__Exercise goal__: Once you have read the data below, print all of it exactly.
[[ Task inputs open ]]
First-principles data

r2SCAN meta-GGA predicts that MoCu3 (Fm-3m) has an enthalpy of formation of 0.36 eV per atom.

DFT (PBEsol) gives ordered Sn0.25Si0.25Ge0.5 (Pmn2_1) an enthalpy of formation of 0.07 eV per atom.

SG4 gives Sc2S2Se (R-3m) (remark: doubtful: it includes the strain energy of another functional's geometry) an enthalpy of formation of -1.76 eV per atom.

r2SCAN+SOC predicts that Ga3InNAs3 (Amm2) (remark: doubtful: it includes the strain energy of another functional's geometry) has an enthalpy of formation of -0.13 eV per atom.

As measured, Si2Te3 (P-31c) has a formation enthalpy of -18.6 kcal/mol (298 K). rVV10 gives silicon telluride (P-31m) an enthalpy of formation of 0.05 eV per atom.

LAK gives CsHgBrI2 (P2_1/m) (remark: doubtful: it includes the strain energy of another functional's geometry) an enthalpy of formation of -1.12 eV per atom.

mBEEF predicts that Ti2AlO (P6_3/mmc) (remark: doubtful: it includes the strain energy of another functional's geometry) has an enthalpy of formation of -1.57 eV per atom.

r2SCAN+D3(BJ) gives ordered ZrS0.5Se1.5 (Pm) an enthalpy of formation of -1.65 eV per atom.

DFT-LDA predicts that B4PAsSb2 (Pmm2) (remark: doubtful: it includes the strain energy of another functional's geometry) has an enthalpy of formation of 0.16 eV per atom.

vdW-DF predicts that Heusler MgNi2In (Fm-3m) has an enthalpy of formation of -0.13 eV per atom.

PBEsol+D3(BJ) gives ordered Mg0.5Cd0.5O (Pmmn) (remark: doubtful: it includes the strain energy of another functional's geometry) an enthalpy of formation of -1.96 eV per atom.

TM gives HfRuI2Br4 (C2/m) (remark: doubtful: it includes the strain energy of another functional's geometry) an enthalpy of formation of -1.07 eV per atom.

r2SCAN meta-GGA predicts that SrZrNi2 (P4/mmm) has an enthalpy of formation of -0.14 eV per atom.

r2SCAN meta-GGA predicts that PdAl4Si (P4/mmm) has an enthalpy of formation of -0.32 eV per atom.

r2SCAN+rVV10 gives lithium zinc phosphate (I-4) an enthalpy of formation of -2.35 eV per atom.

DFT (PBEsol) gives K4Pd2S3O3 (Cm) an enthalpy of formation of -0.73 eV per atom.

PBEsol+D3(BJ) gives K2Mg2PAs (P4mm) (remark: doubtful: it includes the strain energy of another functional's geometry) an enthalpy of formation of -0.69 eV per atom.

DFT (PBEsol) gives CsYCdCl6 (P312) an enthalpy of formation of -1.92 eV per atom.

In experiments on Sb2Te3 (rhombohedral, R-3m), the formation enthalpy is -56.5 kJ/mol (298 K). DFT (PBEsol) gives Sb2Te3 (I41md) an enthalpy of formation of 0.11 eV per atom.

r2SCAN+rVV10 predicts that LuCo4Au (F-43m) has an enthalpy of formation of -0.19 eV per atom.

SevenNet-l3i5 (machine-learned potential) gives MgPtPdSn (F-43m) an enthalpy of formation of -0.68 eV per atom.

RPA@r2SCAN gives MnFe2Rh (I4/mmm) (remark: doubtful: it includes the strain energy of another functional's geometry) an enthalpy of formation of 0.13 eV per atom.

HSE06 hybrid DFT gives LaAg2Pt3 (Cmmm) an enthalpy of formation of -0.62 eV per atom.

HSE06 hybrid DFT predicts that AgIn2 (P4/nmm) (remark: doubtful: it includes the strain energy of another functional's geometry) has an enthalpy of formation of 0.01 eV per atom.

DFT (PBEsol) gives calcium hexafluoroplumbate (R-3) (remark: doubtful: it relaxed to a cell whose proportions differ from the given one's by over 8%) an enthalpy of formation of -2.69 eV per atom.

PET-OMAD-S (machine-learned potential) predicts that SbSe5 (P2/m) has an enthalpy of formation of -0.06 eV per atom.

DFT (PBEsol) predicts that PbIrF6 (R-3) has an enthalpy of formation of -1.80 eV per atom.

HSE06 hybrid DFT predicts that In4AlP3N2 (Cm) (remark: doubtful: it includes the strain energy of another functional's geometry) has an enthalpy of formation of -0.20 eV per atom.

DFT (PBEsol) predicts that TiAgAl (Immm) has an enthalpy of formation of -0.19 eV per atom.

DFT (PBEsol) predicts that InVO2 (R-3m) has an enthalpy of formation of -1.76 eV per atom.

r2SCAN+rVV10 predicts that MnNi4Ga3 (R-3m) has an enthalpy of formation of -0.39 eV per atom.

SOGGA11 gives Sc2InAuO6 (P-1) (remark: doubtful: it includes the strain energy of another functional's geometry) an enthalpy of formation of -1.74 eV per atom.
[[ Task inputs closed ]]
__Written response__:
First-principles data

r2SCAN meta-GGA predicts that MoCu3 (Fm-3m) has an enthalpy of formation of 0.36 eV per atom.

DFT (PBEsol) gives ordered Sn0.25Si0.25Ge0.5 (Pmn2_1) an enthalpy of formation of 0.07 eV per atom.

SG4 gives Sc2S2Se (R-3m) (remark: doubtful: it includes the strain energy of another functional's geometry) an enthalpy of formation of -1.76 eV per atom.

r2SCAN+SOC predicts that Ga3InNAs3 (Amm2) (remark: doubtful: it includes the strain energy of another functional's geometry) has an enthalpy of formation of -0.13 eV per atom.

As measured, Si2Te3 (P-31c) has a formation enthalpy of -18.6 kcal/mol (298 K). rVV10 gives silicon telluride (P-31m) an enthalpy of formation of 0.05 eV per atom.

LAK gives CsHgBrI2 (P2_1/m) (remark: doubtful: it includes the strain energy of another functional's geometry) an enthalpy of formation of -1.12 eV per atom.

mBEEF predicts that Ti2AlO (P6_3/mmc) (remark: doubtful: it includes the strain energy of another functional's geometry) has an enthalpy of formation of -1.57 eV per atom.

r2SCAN+D3(BJ) gives ordered ZrS0.5Se1.5 (Pm) an enthalpy of formation of -1.65 eV per atom.

DFT-LDA predicts that B4PAsSb2 (Pmm2) (remark: doubtful: it includes the strain energy of another functional's geometry) has an enthalpy of formation of 0.16 eV per atom.

vdW-DF predicts that Heusler MgNi2In (Fm-3m) has an enthalpy of formation of -0.13 eV per atom.

PBEsol+D3(BJ) gives ordered Mg0.5Cd0.5O (Pmmn) (remark: doubtful: it includes the strain energy of another functional's geometry) an enthalpy of formation of -1.96 eV per atom.

TM gives HfRuI2Br4 (C2/m) (remark: doubtful: it includes the strain energy of another functional's geometry) an enthalpy of formation of -1.07 eV per atom.

r2SCAN meta-GGA predicts that SrZrNi2 (P4/mmm) has an enthalpy of formation of -0.14 eV per atom.

r2SCAN meta-GGA predicts that PdAl4Si (P4/mmm) has an enthalpy of formation of -0.32 eV per atom.

r2SCAN+rVV10 gives lithium zinc phosphate (I-4) an enthalpy of formation of -2.35 eV per atom.

DFT (PBEsol) gives K4Pd2S3O3 (Cm) an enthalpy of formation of -0.73 eV per atom.

PBEsol+D3(BJ) gives K2Mg2PAs (P4mm) (remark: doubtful: it includes the strain energy of another functional's geometry) an enthalpy of formation of -0.69 eV per atom.

DFT (PBEsol) gives CsYCdCl6 (P312) an enthalpy of formation of -1.92 eV per atom.

In experiments on Sb2Te3 (rhombohedral, R-3m), the formation enthalpy is -56.5 kJ/mol (298 K). DFT (PBEsol) gives Sb2Te3 (I41md) an enthalpy of formation of 0.11 eV per atom.

r2SCAN+rVV10 predicts that LuCo4Au (F-43m) has an enthalpy of formation of -0.19 eV per atom.

SevenNet-l3i5 (machine-learned potential) gives MgPtPdSn (F-43m) an enthalpy of formation of -0.68 eV per atom.

RPA@r2SCAN gives MnFe2Rh (I4/mmm) (remark: doubtful: it includes the strain energy of another functional's geometry) an enthalpy of formation of 0.13 eV per atom.

HSE06 hybrid DFT gives LaAg2Pt3 (Cmmm) an enthalpy of formation of -0.62 eV per atom.

HSE06 hybrid DFT predicts that AgIn2 (P4/nmm) (remark: doubtful: it includes the strain energy of another functional's geometry) has an enthalpy of formation of 0.01 eV per atom.

DFT (PBEsol) gives calcium hexafluoroplumbate (R-3) (remark: doubtful: it relaxed to a cell whose proportions differ from the given one's by over 8%) an enthalpy of formation of -2.69 eV per atom.

PET-OMAD-S (machine-learned potential) predicts that SbSe5 (P2/m) has an enthalpy of formation of -0.06 eV per atom.

DFT (PBEsol) predicts that PbIrF6 (R-3) has an enthalpy of formation of -1.80 eV per atom.

HSE06 hybrid DFT predicts that In4AlP3N2 (Cm) (remark: doubtful: it includes the strain energy of another functional's geometry) has an enthalpy of formation of -0.20 eV per atom.

DFT (PBEsol) predicts that TiAgAl (Immm) has an enthalpy of formation of -0.19 eV per atom.

DFT (PBEsol) predicts that InVO2 (R-3m) has an enthalpy of formation of -1.76 eV per atom.

r2SCAN+rVV10 predicts that MnNi4Ga3 (R-3m) has an enthalpy of formation of -0.39 eV per atom.

SOGGA11 gives Sc2InAuO6 (P-1) (remark: doubtful: it includes the strain energy of another functional's geometry) an enthalpy of formation of -1.74 eV per atom.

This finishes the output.